Brief:
Print every entry exactly as written.

Excerpted records section start

Properties predicted by machine learning (not first-principles results).

Ba$_{2}$ZnSe$_{3}$O$_{12}$ [Pbcn] by ML-r2SCAN+rVV10 → compression modulus 56 GPa
Sr$_{3}$YAl$_{3}$Zn$_{12}$Ga [P4/mmm] by ML-r2SCAN → compression modulus 61 GPa
La$_{6}$AsSe$_{2}$S$_{3}$ [C2/m] by ML-r2SCAN+rVV10 → compression modulus 80 GPa
BaCa$_{2}$ThZnN$_{4}$ [P1] by ML-r2SCAN → compression modulus 87 GPa
Li$_{2}$Mg$_{3}$BeIn$_{2}$Te$_{8}$ [P$\bar{1}$] by ML-r2SCAN+rVV10 → compression modulus 32.9 GPa
Zr3TiZn8 [R3m] by ML-r2SCAN → compression modulus 114 GPa
H$_{8}$SOF$_{4}$ [P2$_{1}$/c] by ML-r2SCAN+rVV10 → compression modulus 13.3 GPa
BH$_{13}$C$_{12}$N$_{4}$O [P1] by ML-r2SCAN+rVV10 → compression modulus 12.4 GPa
La$_{6}$AgRh$_{3}$Se$_{14}$ [P3] by ML-r2SCAN → compression modulus 68 GPa
Sr2Zr8Fe2Ni21Pt12 [P4/mmm] by ML-r2SCAN → compression modulus 170 GPa
LiLaO2 [C2/c] by ML-r2SCAN → compression modulus 96 GPa
Cu2P3 [C2/m] by ML-r2SCAN → compression modulus 102 GPa
YbAuGa [P-62m] by ML-r2SCAN → compression modulus 82 GPa
CaGe$_{2}$S$_{5}$ [Cmce] by ML-r2SCAN+rVV10 → compression modulus 31.8 GPa
LiAlB$_{4}$C$_{4}$ [C2/m] by ML-r2SCAN → compression modulus 143 GPa
V2B2Ge [R-3m] by ML-r2SCAN → compression modulus 211 GPa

Excerpted records section end

Result for this task:
Properties predicted by machine learning (not first-principles results).

Ba$_{2}$ZnSe$_{3}$O$_{12}$ [Pbcn] by ML-r2SCAN+rVV10 → compression modulus 56 GPa
Sr$_{3}$YAl$_{3}$Zn$_{12}$Ga [P4/mmm] by ML-r2SCAN → compression modulus 61 GPa
La$_{6}$AsSe$_{2}$S$_{3}$ [C2/m] by ML-r2SCAN+rVV10 → compression modulus 80 GPa
BaCa$_{2}$ThZnN$_{4}$ [P1] by ML-r2SCAN → compression modulus 87 GPa
Li$_{2}$Mg$_{3}$BeIn$_{2}$Te$_{8}$ [P$\bar{1}$] by ML-r2SCAN+rVV10 → compression modulus 32.9 GPa
Zr3TiZn8 [R3m] by ML-r2SCAN → compression modulus 114 GPa
H$_{8}$SOF$_{4}$ [P2$_{1}$/c] by ML-r2SCAN+rVV10 → compression modulus 13.3 GPa
BH$_{13}$C$_{12}$N$_{4}$O [P1] by ML-r2SCAN+rVV10 → compression modulus 12.4 GPa
La$_{6}$AgRh$_{3}$Se$_{14}$ [P3] by ML-r2SCAN → compression modulus 68 GPa
Sr2Zr8Fe2Ni21Pt12 [P4/mmm] by ML-r2SCAN → compression modulus 170 GPa
LiLaO2 [C2/c] by ML-r2SCAN → compression modulus 96 GPa
Cu2P3 [C2/m] by ML-r2SCAN → compression modulus 102 GPa
YbAuGa [P-62m] by ML-r2SCAN → compression modulus 82 GPa
CaGe$_{2}$S$_{5}$ [Cmce] by ML-r2SCAN+rVV10 → compression modulus 31.8 GPa
LiAlB$_{4}$C$_{4}$ [C2/m] by ML-r2SCAN → compression modulus 143 GPa
V2B2Ge [R-3m] by ML-r2SCAN → compression modulus 211 GPa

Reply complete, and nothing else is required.